### TASK TO COMPLETE:
Each line from the start of the listing below through the line containing "glass; some hops end" should be reproduced exactly, with no others.

### SUPPLIED MATERIAL:
{"formula": "an extra Re atom in amorphous Ru50Ta50", "case": "relaxed from the largest voids, mean over sites", "xc": "r2SCAN meta-GGA", "remark": "this method missed its lab check; a learned potential made the glass; single hops understate the barrier to diffusion", "lowest single-hop migration barrier [eV]": 1.49}
{"formula": "an extra Cu atom in amorphous Ta75Si25", "case": "relaxed from the largest voids, mean over sites", "xc": "PBEsol on r2SCAN geometries", "remark": "the same calculation in r2SCAN missed its lab check; a learned potential made the glass; some hops don't start from their lowest state; single hops understate the barrier to diffusion", "lowest single-hop migration barrier [eV]": 0.93, "saddle-point energy of the lowest-barrier hop relative to bulk Cu [eV]": 1.64}
{"formula": "Al atom inserted into amorphous Ta₂N", "case": "largest-void insertion with ionic relaxation, mean of the per-site values", "xc": "r2SCAN meta-GGA", "remark": "this method missed its lab check; a learned potential made the glass; a lower path may be missing; other atoms move most in some hops; the glass settled further at some sites; single hops understate the barrier to diffusion", "lowest single-hop migration barrier [eV]": 1.97, "saddle-point energy of the lowest-barrier hop relative to bulk Al [eV]": 2.00}
{"formula": "Au atom inserted into amorphous W₄N", "case": "largest-void insertion with ionic relaxation, mean of the per-site values", "xc": "RPBE on r2SCAN geometries", "remark": "the same calculation in r2SCAN missed its lab check; a learned potential made the glass; some hops end in hardly any well; single hops understate the barrier to diffusion", "lowest single-hop migration barrier [eV]": 1.98, "saddle-point energy of the lowest-barrier hop relative to bulk Au [eV]": 3.20}
{"formula": "an extra K atom in amorphous Ta36Si14N50", "case": "relaxed from the largest voids, mean over sites", "xc": "PBEsol on r2SCAN geometries", "remark": "the same calculation in r2SCAN missed its lab check; a learned potential made the glass; the glass settled further at some sites; single hops understate the barrier to diffusion", "lowest single-hop migration barrier [eV]": 2.27, "saddle-point energy of the lowest-barrier hop relative to bulk K [eV]": 3.11}
{"formula": "Au atom inserted into amorphous Ta₃₆Si₁₄N₅₀", "case": "largest-void insertion with ionic relaxation, mean of the per-site values", "xc": "r2SCAN meta-GGA", "remark": "this method missed its lab check; a learned potential made the glass; the glass settled further at some sites; other atoms move most in some hops; single hops understate the barrier to diffusion", "lowest single-hop migration barrier [eV]": 1.37, "saddle-point energy of the lowest-barrier hop relative to bulk Au [eV]": 2.77}
{"formula": "Nb atom inserted into amorphous Ta₂N", "case": "largest-void insertion with ionic relaxation, mean of the per-site values", "xc": "r2SCAN meta-GGA", "remark": "this method missed its lab check; a learned potential made the glass; other atoms move most in some hops; the glass settled further at some sites; single hops understate the barrier to diffusion", "lowest single-hop migration barrier [eV]": 2.30, "saddle-point energy of the lowest-barrier hop relative to bulk Nb [eV]": 2.05}
{"formula": "Zr atom inserted into amorphous Ta₃₆Si₁₄N₅₀", "case": "largest-void insertion with ionic relaxation, mean of the per-site values", "xc": "RPBE on r2SCAN geometries", "remark": "the same calculation in r2SCAN missed its lab check; a learned potential made the glass; the glass settled further at some sites; single hops understate the barrier to diffusion", "lowest single-hop migration barrier [eV]": 1.78, "saddle-point energy of the lowest-barrier hop relative to bulk Zr [eV]": 0.22}
{"formula": "Na atom inserted into amorphous Ta₅₀Si₂₀N₃₀", "case": "largest-void insertion with ionic relaxation, mean of the per-site values", "xc": "RPBE on r2SCAN geometries", "remark": "the same calculation in r2SCAN missed its lab check; a learned potential made the glass; some hops don't start from their lowest state; single hops understate the barrier to diffusion", "lowest single-hop migration barrier [eV]": 1.79, "saddle-point energy of the lowest-barrier hop relative to bulk Na [eV]": 3.04}
{"formula": "Pd atom inserted into amorphous Ta₂N", "case": "largest-void insertion with ionic relaxation, mean of the per-site values", "xc": "PBEsol on r2SCAN geometries", "remark": "the same calculation in r2SCAN missed its lab check; a learned potential made the glass; other atoms move most in some hops; the glass settled further at some sites; single hops understate the barrier to diffusion", "lowest single-hop migration barrier [eV]": 1.78, "saddle-point energy of the lowest-barrier hop relative to bulk Pd [eV]": 1.11}
{"formula": "Na atom inserted into amorphous TaN", "case": "largest-void insertion with ionic relaxation, mean of the per-site values", "xc": "r2SCAN meta-GGA", "remark": "this method missed its lab check; a learned potential made the glass; single hops understate the barrier to diffusion", "lowest single-hop migration barrier [eV]": 2.07, "saddle-point energy of the lowest-barrier hop relative to bulk Na [eV]": 2.69}
{"formula": "P atom inserted into amorphous Ti₃₇Al₂₇C₃₆", "case": "largest-void insertion with ionic relaxation, mean of the per-site values", "xc": "r2SCAN meta-GGA", "remark": "this method missed its lab check; a learned potential made the glass; single hops understate the barrier to diffusion", "lowest single-hop migration barrier [eV]": 1.08, "saddle-point energy of the lowest-barrier hop relative to bulk P [eV]": 0.52}
{"formula": "Au atom inserted into amorphous Ni₅₀Zr₅₀", "case": "largest-void insertion with ionic relaxation, mean of the per-site values", "xc": "r2SCAN meta-GGA", "remark": "this method missed its lab check; a learned potential made the glass; other atoms move most in some hops; single hops understate the barrier to diffusion", "lowest single-hop migration barrier [eV]": 1.20}
{"formula": "an extra Mo atom in amorphous Zr41Si11N48", "case": "relaxed from the largest voids, mean over sites", "xc": "PBEsol on r2SCAN geometries", "remark": "the same calculation in r2SCAN missed its lab check; a learned potential made the glass; the electronic state varies in some hops; the glass settled further at some sites; single hops understate the barrier to diffusion", "lowest single-hop migration barrier [eV]": 1.47, "saddle-point energy of the lowest-barrier hop relative to bulk Mo [eV]": 2.25}
{"formula": "Ti atom inserted into amorphous TiN", "case": "largest-void insertion with ionic relaxation, mean of the per-site values", "xc": "r2SCAN meta-GGA", "remark": "this method missed its lab check; a learned potential made the glass; single hops understate the barrier to diffusion", "lowest single-hop migration barrier [eV]": 1.92, "saddle-point energy of the lowest-barrier hop relative to bulk Ti [eV]": 0.97}
{"formula": "Bi atom inserted into amorphous TaN", "case": "largest-void insertion with ionic relaxation, mean of the per-site values", "xc": "RPBE on r2SCAN geometries", "remark": "the same calculation in r2SCAN missed its lab check; a learned potential made the glass; other atoms move most in some hops; single hops understate the barrier to diffusion", "lowest single-hop migration barrier [eV]": 2.77, "saddle-point energy of the lowest-barrier hop relative to bulk Bi [eV]": 5.27}
{"formula": "Si atom inserted into amorphous W₄N", "case": "largest-void insertion with ionic relaxation, mean of the per-site values", "xc": "PBEsol on r2SCAN geometries", "remark": "the same calculation in r2SCAN missed its lab check; a learned potential made the glass; some hops don't start from their lowest state; other atoms move most in some hops; single hops understate the barrier to diffusion", "lowest single-hop migration barrier [eV]": 1.46, "saddle-point energy of the lowest-barrier hop relative to bulk Si [eV]": 1.59}
{"formula": "Mo atom inserted into amorphous NbN", "case": "largest-void insertion with ionic relaxation, mean of the per-site values", "xc": "PBEsol on r2SCAN geometries", "remark": "the same calculation in r2SCAN missed its lab check; a learned potential made the glass; the glass settled further at some sites; other atoms move most in some hops; single hops understate the barrier to diffusion", "lowest single-hop migration barrier [eV]": 1.84, "saddle-point energy of the lowest-barrier hop relative to bulk Mo [eV]": 2.30}
{"formula": "an extra Pt atom in amorphous Ta2N", "case": "relaxed from the largest voids, mean over sites", "xc": "RPBE on r2SCAN geometries", "remark": "the same calculation in r2SCAN missed its lab check; a learned potential made the glass; other atoms move most in some hops; some hops don't start from their lowest state; single hops understate the barrier to diffusion", "lowest single-hop migration barrier [eV]": 1.97, "saddle-point energy of the lowest-barrier hop relative to bulk Pt [eV]": 1.03}
{"formula": "an extra Mg atom in amorphous Ta4N5", "case": "relaxed from the largest voids, mean over sites", "xc": "RPBE on r2SCAN geometries", "remark": "the same calculation in r2SCAN missed its lab check; a learned potential made the glass; the glass settled further at some sites; other atoms move most in some hops; single hops understate the barrier to diffusion", "lowest single-hop migration barrier [eV]": 1.09, "saddle-point energy of the lowest-barrier hop relative to bulk Mg [eV]": 1.10}
{"formula": "an extra Si atom in amorphous Ta50Si20N30", "case": "relaxed from the largest voids, mean over sites", "xc": "RPBE on r2SCAN geometries", "remark": "the same calculation in r2SCAN missed its lab check; a learned potential made the glass; the glass settled further at some sites; single hops understate the barrier to diffusion", "lowest single-hop migration barrier [eV]": 1.24, "saddle-point energy of the lowest-barrier hop relative to bulk Si [eV]": 1.86}
{"formula": "K atom inserted into amorphous Ti₃₇Al₂₇C₃₆", "case": "largest-void insertion with ionic relaxation, mean of the per-site values", "xc": "RPBE on r2SCAN geometries", "remark": "the same calculation in r2SCAN missed its lab check; a learned potential made the glass; the glass settled further at some sites; other atoms move most in some hops; some hops end in hardly any well; single hops understate the barrier to diffusion", "lowest single-hop migration barrier [eV]": 1.41, "saddle-point energy of the lowest-barrier hop relative to bulk K [eV]": 4.50}
{"formula": "Si atom inserted into amorphous Ta₃₆Si₁₄N₅₀", "case": "largest-void insertion with ionic relaxation, mean of the per-site values", "xc": "PBEsol on r2SCAN geometries", "remark": "the same calculation in r2SCAN missed its lab check; a learned potential made the glass; some hops don't start from their lowest state; the glass settled further at some sites; single hops understate the barrier to diffusion", "lowest single-hop migration barrier [eV]": 1.16, "saddle-point energy of the lowest-barrier hop relative to bulk Si [eV]": 1.38}
{"formula": "Sn atom inserted into amorphous Ti₄₂Si₈N₅₀", "case": "largest-void insertion with ionic relaxation, mean of the per-site values", "xc": "r2SCAN meta-GGA", "remark": "this method missed its lab check; a learned potential made the glass; the glass settled further at some sites; single hops understate the barrier to diffusion", "lowest single-hop migration barrier [eV]": 2.98, "saddle-point energy of the lowest-barrier hop relative to bulk Sn [eV]": 3.80}
{"formula": "Au atom inserted into amorphous TaC", "case": "largest-void insertion with ionic relaxation, mean of the per-site values", "xc": "r2SCAN meta-GGA", "remark": "this method missed its lab check; a learned potential made the glass; the glass settled further at some sites; single hops understate the barrier to diffusion", "lowest single-hop migration barrier [eV]": 1.48, "saddle-point energy of the lowest-barrier hop relative to bulk Au [eV]": 2.18}
{"formula": "Si atom inserted into amorphous Ti₄₇N₃₃O₂₀", "case": "largest-void insertion with ionic relaxation, mean of the per-site values", "xc": "PBEsol on r2SCAN geometries", "remark": "the same calculation in r2SCAN missed its lab check; a learned potential made the glass; single hops understate the barrier to diffusion", "lowest single-hop migration barrier [eV]": 1.15, "saddle-point energy of the lowest-barrier hop relative to bulk Si [eV]": 1.81}
{"formula": "Nb atom inserted into amorphous Ru₅₀Ta₅₀", "case": "largest-void insertion with ionic relaxation, mean of the per-site values", "xc": "r2SCAN meta-GGA", "remark": "this method missed its lab check; a learned potential made the glass; other atoms move most in some hops; single hops understate the barrier to diffusion", "lowest single-hop migration barrier [eV]": 1.46}
{"formula": "an extra Au atom in amorphous Ta2N", "case": "relaxed from the largest voids, mean over sites", "xc": "PBEsol on r2SCAN geometries", "remark": "the same calculation in r2SCAN missed its lab check; a learned potential made the glass; other atoms move most in some hops; the glass settled further at some sites; some hops don't start from their lowest state; single hops understate the barrier to diffusion", "lowest single-hop migration barrier [eV]": 1.77, "saddle-point energy of the lowest-barrier hop relative to bulk Au [eV]": 1.78}
{"formula": "an extra W atom in amorphous Ru37Ta37N26", "case": "relaxed from the largest voids, mean over sites", "xc": "r2SCAN meta-GGA", "remark": "this method missed its lab check; a learned potential made the glass; single hops understate the barrier to diffusion", "lowest single-hop migration barrier [eV]": 1.68, "saddle-point energy of the lowest-barrier hop relative to bulk W [eV]": 3.09}
{"formula": "Mg atom inserted into amorphous TaC", "case": "largest-void insertion with ionic relaxation, mean of the per-site values", "xc": "r2SCAN meta-GGA", "remark": "this method missed its lab check; a learned potential made the glass; the glass settled further at some sites; other atoms move most in some hops; single hops understate the barrier to diffusion", "lowest single-hop migration barrier [eV]": 1.93, "saddle-point energy of the lowest-barrier hop relative to bulk Mg [eV]": 1.29}
{"formula": "Au atom inserted into amorphous W₂C", "case": "largest-void insertion with ionic relaxation, mean of the per-site values", "xc": "RPBE on r2SCAN geometries", "remark": "the same calculation in r2SCAN missed its lab check; a learned potential made the glass; the glass settled further at some sites; single hops understate the barrier to diffusion", "lowest single-hop migration barrier [eV]": 1.99, "saddle-point energy of the lowest-barrier hop relative to bulk Au [eV]": 4.15}
{"formula": "an extra W atom in amorphous NbN", "case": "relaxed from the largest voids, mean over sites", "xc": "RPBE on r2SCAN geometries", "remark": "the same calculation in r2SCAN missed its lab check; a learned potential made the glass; the glass settled further at some sites; some hops don't start from their lowest state; single hops understate the barrier to diffusion", "lowest single-hop migration barrier [eV]": 1.70, "saddle-point energy of the lowest-barrier hop relative to bulk W [eV]": 3.14}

### TASK OUTPUT:
{"formula": "an extra Re atom in amorphous Ru50Ta50", "case": "relaxed from the largest voids, mean over sites", "xc": "r2SCAN meta-GGA", "remark": "this method missed its lab check; a learned potential made the glass; single hops understate the barrier to diffusion", "lowest single-hop migration barrier [eV]": 1.49}
{"formula": "an extra Cu atom in amorphous Ta75Si25", "case": "relaxed from the largest voids, mean over sites", "xc": "PBEsol on r2SCAN geometries", "remark": "the same calculation in r2SCAN missed its lab check; a learned potential made the glass; some hops don't start from their lowest state; single hops understate the barrier to diffusion", "lowest single-hop migration barrier [eV]": 0.93, "saddle-point energy of the lowest-barrier hop relative to bulk Cu [eV]": 1.64}
{"formula": "Al atom inserted into amorphous Ta₂N", "case": "largest-void insertion with ionic relaxation, mean of the per-site values", "xc": "r2SCAN meta-GGA", "remark": "this method missed its lab check; a learned potential made the glass; a lower path may be missing; other atoms move most in some hops; the glass settled further at some sites; single hops understate the barrier to diffusion", "lowest single-hop migration barrier [eV]": 1.97, "saddle-point energy of the lowest-barrier hop relative to bulk Al [eV]": 2.00}
{"formula": "Au atom inserted into amorphous W₄N", "case": "largest-void insertion with ionic relaxation, mean of the per-site values", "xc": "RPBE on r2SCAN geometries", "remark": "the same calculation in r2SCAN missed its lab check; a learned potential made the glass; some hops end in hardly any well; single hops understate the barrier to diffusion", "lowest single-hop migration barrier [eV]": 1.98, "saddle-point energy of the lowest-barrier hop relative to bulk Au [eV]": 3.20}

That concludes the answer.